* **Task**
Transcribe, verbatim, every line from the start of the entries through the line that contains "GdSi deposited on"; include both boundary lines and omit all others.

Stored data:

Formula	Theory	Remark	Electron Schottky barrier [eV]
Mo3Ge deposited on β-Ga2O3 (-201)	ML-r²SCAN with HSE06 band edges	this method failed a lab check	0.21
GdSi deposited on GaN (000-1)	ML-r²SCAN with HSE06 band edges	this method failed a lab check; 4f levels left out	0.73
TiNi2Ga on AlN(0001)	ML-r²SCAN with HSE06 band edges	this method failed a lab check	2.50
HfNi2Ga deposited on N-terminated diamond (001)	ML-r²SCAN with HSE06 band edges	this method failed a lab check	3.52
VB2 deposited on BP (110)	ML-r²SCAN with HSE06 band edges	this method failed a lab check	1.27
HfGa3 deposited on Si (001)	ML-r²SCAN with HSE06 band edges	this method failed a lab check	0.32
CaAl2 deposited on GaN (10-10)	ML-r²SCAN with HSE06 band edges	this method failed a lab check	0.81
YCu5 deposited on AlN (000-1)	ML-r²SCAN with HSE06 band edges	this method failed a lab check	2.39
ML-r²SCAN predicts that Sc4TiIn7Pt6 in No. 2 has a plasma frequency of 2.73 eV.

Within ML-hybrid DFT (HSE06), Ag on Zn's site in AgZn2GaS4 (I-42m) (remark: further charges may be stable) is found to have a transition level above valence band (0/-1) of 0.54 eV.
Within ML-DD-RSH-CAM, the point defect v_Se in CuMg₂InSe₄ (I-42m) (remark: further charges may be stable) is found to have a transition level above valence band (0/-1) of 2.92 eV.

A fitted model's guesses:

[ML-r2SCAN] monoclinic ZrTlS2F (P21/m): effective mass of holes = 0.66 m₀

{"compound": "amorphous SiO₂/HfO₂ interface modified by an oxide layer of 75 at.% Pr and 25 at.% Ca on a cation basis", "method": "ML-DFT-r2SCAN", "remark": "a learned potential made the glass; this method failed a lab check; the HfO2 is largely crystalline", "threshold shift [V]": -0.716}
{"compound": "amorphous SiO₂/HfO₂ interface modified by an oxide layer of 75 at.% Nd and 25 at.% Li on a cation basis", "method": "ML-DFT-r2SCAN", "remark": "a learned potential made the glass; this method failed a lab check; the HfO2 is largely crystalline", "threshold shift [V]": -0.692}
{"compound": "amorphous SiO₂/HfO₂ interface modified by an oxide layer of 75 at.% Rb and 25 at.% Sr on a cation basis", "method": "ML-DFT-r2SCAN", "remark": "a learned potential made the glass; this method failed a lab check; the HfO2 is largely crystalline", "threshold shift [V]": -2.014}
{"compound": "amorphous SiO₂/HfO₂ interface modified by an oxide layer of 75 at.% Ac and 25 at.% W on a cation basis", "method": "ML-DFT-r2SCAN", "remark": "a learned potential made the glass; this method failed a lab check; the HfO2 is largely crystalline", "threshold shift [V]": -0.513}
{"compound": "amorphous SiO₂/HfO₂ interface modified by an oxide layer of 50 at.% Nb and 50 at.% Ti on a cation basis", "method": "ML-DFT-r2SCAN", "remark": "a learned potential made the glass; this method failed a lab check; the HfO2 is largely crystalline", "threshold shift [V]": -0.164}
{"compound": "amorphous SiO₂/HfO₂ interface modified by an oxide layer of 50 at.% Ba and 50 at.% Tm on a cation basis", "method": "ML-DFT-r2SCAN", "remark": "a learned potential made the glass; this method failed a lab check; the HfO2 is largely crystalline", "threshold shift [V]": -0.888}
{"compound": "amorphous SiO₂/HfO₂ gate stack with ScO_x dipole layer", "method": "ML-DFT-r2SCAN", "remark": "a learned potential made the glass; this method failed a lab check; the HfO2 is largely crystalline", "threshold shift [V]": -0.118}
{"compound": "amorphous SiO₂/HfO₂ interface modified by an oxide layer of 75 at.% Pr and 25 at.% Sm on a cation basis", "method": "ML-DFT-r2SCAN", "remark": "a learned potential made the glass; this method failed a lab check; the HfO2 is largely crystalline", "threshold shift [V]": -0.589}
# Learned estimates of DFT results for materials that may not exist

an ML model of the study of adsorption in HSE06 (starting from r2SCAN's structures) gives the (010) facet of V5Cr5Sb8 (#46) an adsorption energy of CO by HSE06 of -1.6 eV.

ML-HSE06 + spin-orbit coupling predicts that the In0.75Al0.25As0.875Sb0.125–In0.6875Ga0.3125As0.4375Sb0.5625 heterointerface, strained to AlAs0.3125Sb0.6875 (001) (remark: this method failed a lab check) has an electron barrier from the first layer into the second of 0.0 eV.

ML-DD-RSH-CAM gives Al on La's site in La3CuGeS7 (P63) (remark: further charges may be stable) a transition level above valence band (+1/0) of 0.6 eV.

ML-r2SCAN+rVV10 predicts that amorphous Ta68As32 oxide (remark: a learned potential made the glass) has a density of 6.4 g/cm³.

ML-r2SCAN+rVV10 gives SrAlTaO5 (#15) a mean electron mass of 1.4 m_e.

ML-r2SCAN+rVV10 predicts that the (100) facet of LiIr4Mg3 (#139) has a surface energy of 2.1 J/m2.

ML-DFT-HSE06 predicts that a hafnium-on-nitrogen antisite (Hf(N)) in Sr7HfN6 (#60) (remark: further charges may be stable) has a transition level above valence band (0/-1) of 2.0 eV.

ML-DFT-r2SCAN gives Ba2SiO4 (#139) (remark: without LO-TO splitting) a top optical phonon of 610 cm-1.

* **Answer space**
Formula	Theory	Remark	Electron Schottky barrier [eV]
Mo3Ge deposited on β-Ga2O3 (-201)	ML-r²SCAN with HSE06 band edges	this method failed a lab check	0.21
GdSi deposited on GaN (000-1)	ML-r²SCAN with HSE06 band edges	this method failed a lab check; 4f levels left out	0.73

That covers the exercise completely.